What is needed: The full listing below is to be written out exactly.
******************************
Estimates, from a fitted model

Columns: ML-estimated work function [eV]; ML-estimated Debye temperature θ_D [K]; ML-estimated total thermal conductivity [W m⁻¹ K⁻¹]; ML-estimated bulk modulus [GPa]; ML-estimated thermal expansion coefficient [10⁻⁶ K⁻¹]
Ce₆S₄IN₃ = 2.99 258 1.68 68 11.6
La₀.₇Ca₀.₃B₆ = 2.63 809 53 171 5.6
Ti5O6 = 3.21 664 5.1 206 10.7
Ti₀.₂₅Zr₀.₇₅C = 4.05 737 30.9 221 7.6
RbNa₂Cd₂I₃Cl₄ = 4.72 148 0.435 17.5 29.8
Sr0.08Yb0.92 = 2.58 118 1.10 17.1 25.0
Fe₀.₄Cu₀.₆ (No. 217) = 4.38 357 45.1 137 15.7
GeSb2S4 = 5.36 223 1.04 26.6 16.8
SrNd₃Fe₂Sb₅ = 3.34 228 1.14 61 14.3
CuBiAs₂S₆ = 5.29 224 0.96 33.1 13.6
Pr₂Ni₃Sn₆ = 4.15 265 14.5 89 13.5
SnP₁.₈Zr₀.₂S₆ = 4.74 223 1.30 23.0 15.9
Sb2GeS6 = 5.33 221 1.60 23.2 15.0
SnH5CO3N2 = 4.98 306 1.31 21.0 24.2
Na₂SeBr₆ = 5.24 150 0.60 16.2 38.2
La₀.₈₆Ba₀.₁₄B₆ = 2.52 759 78 169 6.0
Approximate values from a learned model for materials that may not exist (not calculations)

Within ML-HSE06+SOC, the AlAsSb (43.75% Sb)/In0.875Ga0.125As0.8125Sb0.1875 heterojunction on a (001) GaSb substrate (remark: this method failed a lab check) is found to have a hole barrier from the first layer into the second of -0.2 eV.

the InGaAs (43.75% In)/AlGaAs (87.5% Al) heterojunction on a (001) Al0.875Ga0.125As substrate was studied in ML-HSE06+SOC (remark: this method failed a lab check), where its hole barrier from the first layer into the second equals 0.7 eV.

GaP0.9375Sb0.0625/In0.1875Al0.8125As0.3125P0.6875 on GaAs(001) was studied in ML-HSE06+SOC (remark: this method failed a lab check), where its hole barrier from the first layer into the second equals 0.6 eV.

In0.5Ga0.5As/GaP on InP(110) was studied in ML-HSE06+SOC (remark: this method failed a lab check), where its hole barrier from the first layer into the second equals 0.1 eV.

the CdMgTe (62.5% Cd)/HgMgTe (6.25% Hg) heterojunction on a (001) CdTe substrate was studied in ML-HSE06+SOC (remark: this method failed a lab check), where its hole barrier from the first layer into the second equals 0.3 eV.

Zn0.9375Mg0.0625S/GaP0.9375Sb0.0625 on GaP(001) was studied in ML-HSE06+SOC (remark: this method failed a lab check), where its hole barrier from the first layer into the second equals -1.4 eV.

Within ML-HSE06+SOC, the AlGaAs (12.5% Al)/InGaP (68.75% In) heterojunction on a (001) AlP0.875Sb0.125 substrate (remark: this method failed a lab check) is found to have a hole barrier from the first layer into the second of 0.3 eV.

the InP/AlGaAs (6.25% Al) heterojunction on a (110) InP substrate was studied in ML-HSE06+SOC (remark: this method failed a lab check), where its hole barrier from the first layer into the second equals -0.5 eV.

AlAs0.625Sb0.375/In0.75Al0.25As on InP(001) was studied in ML-HSE06+SOC (remark: this method failed a lab check), where its hole barrier from the first layer into the second equals 0.0 eV.

the In0.0625Al0.625Ga0.3125As0.8125P0.1875/InP heterojunction on a (001) GaAs0.5Sb0.5 substrate was studied in ML-HSE06+SOC (remark: this method failed a lab check), where its hole barrier from the first layer into the second equals 0.2 eV.

the Si/Si0.4375Ge0.46875Sn0.09375 heterojunction on a (001) In0.25Ga0.75As substrate was studied in ML-HSE06+SOC (remark: this method failed a lab check), where its hole barrier from the first layer into the second equals -0.3 eV.

the InP/HgCdS (18.75% Hg) heterojunction on a (001) InP substrate was studied in ML-HSE06+SOC (remark: this method failed a lab check), where its hole barrier from the first layer into the second equals 0.7 eV.

the InAlAs (50% In)/Zn0.3125Cd0.125Mg0.5625S0.375Se0.625 heterojunction on a (110) InP substrate was studied in ML-HSE06+SOC (remark: this method failed a lab check), where its hole barrier from the first layer into the second equals 1.3 eV.

the ZnCdSe (18.75% Zn)/HgZnS (31.25% Hg) heterojunction on a (001) ZnSe substrate was studied in ML-HSE06+SOC (remark: this method failed a lab check), where its hole barrier from the first layer into the second equals 0.5 eV.

the InAs/GaAsSb (81.25% Sb) heterojunction on a (110) AlP0.3125Sb0.6875 substrate was studied in ML-HSE06+SOC (remark: this method failed a lab check), where its hole barrier from the first layer into the second equals -0.5 eV.

Within ML-HSE06+SOC, the AlAsP (37.5% P)/Al0.375Ga0.625As0.0625P0.9375 heterojunction on a (110) GaAs substrate (remark: this method failed a lab check) is found to have a hole barrier from the first layer into the second of -0.2 eV.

Estimates, from a fitted model

For each compound: ML-estimated elastic constant c13 [GPa]; ML-estimated bulk modulus B [gigapascals]; ML-estimated Debye temperature [kelvin]
Ba3La2Mg12 | 16.9, 28.8, 240
Nd2Pt3 | 98, 126, 210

Estimates from a network trained on simulations for real and hypothetical materials

We ran ML-r2SCAN with HSE06's shift on amorphous phosphorus-tellurium-selenium (22 at.% P, 23 at.% Te and 55 at.% Se) (remark: a learned potential made the glass; this method failed a lab check) and found that its estimated Tauc-plot optical bandgap is 1.10 eV.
******************************
Output of the exercise:
Estimates, from a fitted model

Columns: ML-estimated work function [eV]; ML-estimated Debye temperature θ_D [K]; ML-estimated total thermal conductivity [W m⁻¹ K⁻¹]; ML-estimated bulk modulus [GPa]; ML-estimated thermal expansion coefficient [10⁻⁶ K⁻¹]
Ce₆S₄IN₃ = 2.99 258 1.68 68 11.6
La₀.₇Ca₀.₃B₆ = 2.63 809 53 171 5.6
Ti5O6 = 3.21 664 5.1 206 10.7
Ti₀.₂₅Zr₀.₇₅C = 4.05 737 30.9 221 7.6
RbNa₂Cd₂I₃Cl₄ = 4.72 148 0.435 17.5 29.8
Sr0.08Yb0.92 = 2.58 118 1.10 17.1 25.0
Fe₀.₄Cu₀.₆ (No. 217) = 4.38 357 45.1 137 15.7
GeSb2S4 = 5.36 223 1.04 26.6 16.8
SrNd₃Fe₂Sb₅ = 3.34 228 1.14 61 14.3
CuBiAs₂S₆ = 5.29 224 0.96 33.1 13.6
Pr₂Ni₃Sn₆ = 4.15 265 14.5 89 13.5
SnP₁.₈Zr₀.₂S₆ = 4.74 223 1.30 23.0 15.9
Sb2GeS6 = 5.33 221 1.60 23.2 15.0
SnH5CO3N2 = 4.98 306 1.31 21.0 24.2
Na₂SeBr₆ = 5.24 150 0.60 16.2 38.2
La₀.₈₆Ba₀.₁₄B₆ = 2.52 759 78 169 6.0
Approximate values from a learned model for materials that may not exist (not calculations)

Within ML-HSE06+SOC, the AlAsSb (43.75% Sb)/In0.875Ga0.125As0.8125Sb0.1875 heterojunction on a (001) GaSb substrate (remark: this method failed a lab check) is found to have a hole barrier from the first layer into the second of -0.2 eV.

the InGaAs (43.75% In)/AlGaAs (87.5% Al) heterojunction on a (001) Al0.875Ga0.125As substrate was studied in ML-HSE06+SOC (remark: this method failed a lab check), where its hole barrier from the first layer into the second equals 0.7 eV.

GaP0.9375Sb0.0625/In0.1875Al0.8125As0.3125P0.6875 on GaAs(001) was studied in ML-HSE06+SOC (remark: this method failed a lab check), where its hole barrier from the first layer into the second equals 0.6 eV.

In0.5Ga0.5As/GaP on InP(110) was studied in ML-HSE06+SOC (remark: this method failed a lab check), where its hole barrier from the first layer into the second equals 0.1 eV.

the CdMgTe (62.5% Cd)/HgMgTe (6.25% Hg) heterojunction on a (001) CdTe substrate was studied in ML-HSE06+SOC (remark: this method failed a lab check), where its hole barrier from the first layer into the second equals 0.3 eV.

Zn0.9375Mg0.0625S/GaP0.9375Sb0.0625 on GaP(001) was studied in ML-HSE06+SOC (remark: this method failed a lab check), where its hole barrier from the first layer into the second equals -1.4 eV.

Within ML-HSE06+SOC, the AlGaAs (12.5% Al)/InGaP (68.75% In) heterojunction on a (001) AlP0.875Sb0.125 substrate (remark: this method failed a lab check) is found to have a hole barrier from the first layer into the second of 0.3 eV.

the InP/AlGaAs (6.25% Al) heterojunction on a (110) InP substrate was studied in ML-HSE06+SOC (remark: this method failed a lab check), where its hole barrier from the first layer into the second equals -0.5 eV.

AlAs0.625Sb0.375/In0.75Al0.25As on InP(001) was studied in ML-HSE06+SOC (remark: this method failed a lab check), where its hole barrier from the first layer into the second equals 0.0 eV.

the In0.0625Al0.625Ga0.3125As0.8125P0.1875/InP heterojunction on a (001) GaAs0.5Sb0.5 substrate was studied in ML-HSE06+SOC (remark: this method failed a lab check), where its hole barrier from the first layer into the second equals 0.2 eV.

the Si/Si0.4375Ge0.46875Sn0.09375 heterojunction on a (001) In0.25Ga0.75As substrate was studied in ML-HSE06+SOC (remark: this method failed a lab check), where its hole barrier from the first layer into the second equals -0.3 eV.

the InP/HgCdS (18.75% Hg) heterojunction on a (001) InP substrate was studied in ML-HSE06+SOC (remark: this method failed a lab check), where its hole barrier from the first layer into the second equals 0.7 eV.

the InAlAs (50% In)/Zn0.3125Cd0.125Mg0.5625S0.375Se0.625 heterojunction on a (110) InP substrate was studied in ML-HSE06+SOC (remark: this method failed a lab check), where its hole barrier from the first layer into the second equals 1.3 eV.

the ZnCdSe (18.75% Zn)/HgZnS (31.25% Hg) heterojunction on a (001) ZnSe substrate was studied in ML-HSE06+SOC (remark: this method failed a lab check), where its hole barrier from the first layer into the second equals 0.5 eV.

the InAs/GaAsSb (81.25% Sb) heterojunction on a (110) AlP0.3125Sb0.6875 substrate was studied in ML-HSE06+SOC (remark: this method failed a lab check), where its hole barrier from the first layer into the second equals -0.5 eV.

Within ML-HSE06+SOC, the AlAsP (37.5% P)/Al0.375Ga0.625As0.0625P0.9375 heterojunction on a (110) GaAs substrate (remark: this method failed a lab check) is found to have a hole barrier from the first layer into the second of -0.2 eV.

Estimates, from a fitted model

For each compound: ML-estimated elastic constant c13 [GPa]; ML-estimated bulk modulus B [gigapascals]; ML-estimated Debye temperature [kelvin]
Ba3La2Mg12 | 16.9, 28.8, 240
Nd2Pt3 | 98, 126, 210

Estimates from a network trained on simulations for real and hypothetical materials

We ran ML-r2SCAN with HSE06's shift on amorphous phosphorus-tellurium-selenium (22 at.% P, 23 at.% Te and 55 at.% Se) (remark: a learned potential made the glass; this method failed a lab check) and found that its estimated Tauc-plot optical bandgap is 1.10 eV.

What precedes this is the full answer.